• EXERCISE INSTRUCTIONS
Which lines in the data contain the word "HfO₂"? Please copy each of them.

(Collected data)
Simulation summary

1. O-deficient, La-doped monoclinic ZrO₂ (P21/c), 12.5% of cation sites holding La and 3.12% of O sites empty for charge neutrality, epitaxially strained to the (001) plane of the polar phase at +2% biaxial strain, in its own lowest-energy orientation, single Zr₂₈La₄O₆₂ SQS: r²SCAN+rVV10 average dynamical charge of La, Born (transverse) 4.30 e, average dynamical charge of Zr, Born (transverse) 5.25 e, average dynamical charge of O, Born (transverse) -2.65 e
2. polar orthorhombic (Pca21) ZrO2 with La on 6.25% of the cation sites and compensating vacancies on 1.56% of the O sites, (001) film at +1% biaxial strain, one quasi-random Zr30La2O63 cell: r²SCAN+rVV10 average dynamical charge of La, Born (transverse) 4.30 e, average dynamical charge of Zr, Born (transverse) 5.35 e, average dynamical charge of O, Born (transverse) -2.68 e
3. Hf₀.₅Zr₀.₅O₂ in the monoclinic P21/c phase, La substituting on 3.12% of cation sites and F on 1.56% of anion sites, zero stress, one Zr₁₆Hf₁₅LaO₆₃F special quasirandom structure (SQS): r²SCAN+rVV10 average dynamical charge of La, Born (transverse) 4.31 e, average dynamical charge of Hf, Born (transverse) 5.18 e, average dynamical charge of Zr, Born (transverse) 5.25 e, average dynamical charge of O, Born (transverse) -2.61 e, average dynamical charge of F, Born (transverse) -1.55 e
4. Pca2₁ ZrO₂ with 6.25% La on cation sites and 3.12% H on anion sites, zero stress, one Zr₃₀La₂O₆₂H₂ special quasirandom structure (SQS): r²SCAN+rVV10 average dynamical charge of La, Born (transverse) 4.19 e, average dynamical charge of Zr, Born (transverse) 5.35 e, average dynamical charge of O, Born (transverse) -2.69 e, average dynamical charge of H, Born (transverse) -0.96 e
5. polar orthorhombic (Pca21) ZrO2 with La on 12.5% of the cation sites and Ta on 12.5% of the cation sites, stress-free, one quasi-random Zr24La4Ta4O64 cell: r²SCAN+rVV10 (remark: the polar phase is strongly distorted) average dynamical charge of La, Born (transverse) 4.30 e, average dynamical charge of Zr, Born (transverse) 5.41 e, average dynamical charge of Ta, Born (transverse) 6.24 e, average dynamical charge of O, Born (transverse) -2.69 e
6. HfO₂ with the monoclinic P21/c structure and dual cation substitution by La (12.5%) and W (6.25%), zero stress, one Hf₂₆La₄W₂O₆₄ special quasirandom structure (SQS): r²SCAN+rVV10 (remark: the monoclinic phase is strongly distorted) average dynamical charge of La, Born (transverse) 4.29 e, average dynamical charge of Hf, Born (transverse) 5.23 e, average dynamical charge of W, Born (transverse) 7.12 e, average dynamical charge of O, Born (transverse) -2.61 e
7. t-phase ZrO₂ (P42/nmc) with 6.25% La (cation-site basis) and 1.56% compensating O vacancies (O-site basis), zero stress, one Zr₃₀La₂O₆₃ special quasirandom structure (SQS): r²SCAN+rVV10 average dynamical charge of La, Born (transverse) 4.28 e, average dynamical charge of Zr, Born (transverse) 5.42 e, average dynamical charge of O, Born (transverse) -2.72 e
8. ZrO₂ in the monoclinic P21/c phase with cation-site fractions of 6.25% La and 3.12% Si and a compensating O-site vacancy fraction of 1.56%, zero stress, one Zr₂₉La₂SiO₆₃ special quasirandom structure (SQS): r²SCAN+rVV10 (remark: the monoclinic phase is strongly distorted) average dynamical charge of La, Born (transverse) 4.26 e, average dynamical charge of Zr, Born (transverse) 5.26 e, average dynamical charge of Si, Born (transverse) 4.03 e, average dynamical charge of O, Born (transverse) -2.62 e
9. ZrO₂ in the monoclinic P21/c phase with cation-site fractions of 12.5% La and 6.25% Ti and a compensating O-site vacancy fraction of 3.12%, zero stress, one Zr₂₆La₄Ti₂O₆₂ special quasirandom structure (SQS): r²SCAN+rVV10 average dynamical charge of La, Born (transverse) 4.33 e, average dynamical charge of Zr, Born (transverse) 5.29 e, average dynamical charge of Ti, Born (transverse) 5.11 e, average dynamical charge of O, Born (transverse) -2.66 e
10. HfO₂ in the monoclinic P21/c phase with cation-site fractions of 3.12% La and 3.12% Al and a compensating O-site vacancy fraction of 1.56%, zero stress, one Hf₃₀LaAlO₆₃ special quasirandom structure (SQS): r²SCAN+rVV10 average dynamical charge of La, Born (transverse) 4.32 e, average dynamical charge of Hf, Born (transverse) 5.10 e, average dynamical charge of Al, Born (transverse) 3.48 e, average dynamical charge of O, Born (transverse) -2.55 e
11. HfO₂ in the polar orthorhombic Pca2_1 structure with La replacing 6.25% and Sc replacing 6.25% of the cations, charge-balanced by vacancies on 3.12% of the O sites, zero stress, one Hf₂₈La₂Sc₂O₆₂ special quasirandom structure (SQS): r²SCAN+rVV10 average dynamical charge of La, Born (transverse) 4.27 e, average dynamical charge of Hf, Born (transverse) 5.15 e, average dynamical charge of Sc, Born (transverse) 4.01 e, average dynamical charge of O, Born (transverse) -2.59 e
12. polar orthorhombic (Pca21) HfO₂ with La on 6.25% of the cation sites and compensating vacancies on 1.56% of the O sites, (111) film, +1% biaxial strain, one Hf₃₀La₂O₆₃ SQS: r²SCAN+rVV10 average dynamical charge of La, Born (transverse) 4.28 e, average dynamical charge of Hf, Born (transverse) 5.18 e, average dynamical charge of O, Born (transverse) -2.60 e
13. tetragonal (P42/nmc) Hf₀.₅Zr₀.₅O₂ co-doped with La on 6.25% and Ce on 3.12% of the cation sites, with compensating vacancies on 1.56% of the O sites, zero stress, one Zr₁₅Hf₁₄La₂CeO₆₃ special quasirandom structure (SQS): r²SCAN+rVV10 average dynamical charge of La, Born (transverse) 4.24 e, average dynamical charge of Hf, Born (transverse) 5.28 e, average dynamical charge of Zr, Born (transverse) 5.41 e, average dynamical charge of Ce, Born (transverse) 5.28 e, average dynamical charge of O, Born (transverse) -2.68 e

• WRITTEN REPLY
6. HfO₂ with the monoclinic P21/c structure and dual cation substitution by La (12.5%) and W (6.25%), zero stress, one Hf₂₆La₄W₂O₆₄ special quasirandom structure (SQS): r²SCAN+rVV10 (remark: the monoclinic phase is strongly distorted) average dynamical charge of La, Born (transverse) 4.29 e, average dynamical charge of Hf, Born (transverse) 5.23 e, average dynamical charge of W, Born (transverse) 7.12 e, average dynamical charge of O, Born (transverse) -2.61 e
10. HfO₂ in the monoclinic P21/c phase with cation-site fractions of 3.12% La and 3.12% Al and a compensating O-site vacancy fraction of 1.56%, zero stress, one Hf₃₀LaAlO₆₃ special quasirandom structure (SQS): r²SCAN+rVV10 average dynamical charge of La, Born (transverse) 4.32 e, average dynamical charge of Hf, Born (transverse) 5.10 e, average dynamical charge of Al, Born (transverse) 3.48 e, average dynamical charge of O, Born (transverse) -2.55 e
11. HfO₂ in the polar orthorhombic Pca2_1 structure with La replacing 6.25% and Sc replacing 6.25% of the cations, charge-balanced by vacancies on 3.12% of the O sites, zero stress, one Hf₂₈La₂Sc₂O₆₂ special quasirandom structure (SQS): r²SCAN+rVV10 average dynamical charge of La, Born (transverse) 4.27 e, average dynamical charge of Hf, Born (transverse) 5.15 e, average dynamical charge of Sc, Born (transverse) 4.01 e, average dynamical charge of O, Born (transverse) -2.59 e
12. polar orthorhombic (Pca21) HfO₂ with La on 6.25% of the cation sites and compensating vacancies on 1.56% of the O sites, (111) film, +1% biaxial strain, one Hf₃₀La₂O₆₃ SQS: r²SCAN+rVV10 average dynamical charge of La, Born (transverse) 4.28 e, average dynamical charge of Hf, Born (transverse) 5.18 e, average dynamical charge of O, Born (transverse) -2.60 e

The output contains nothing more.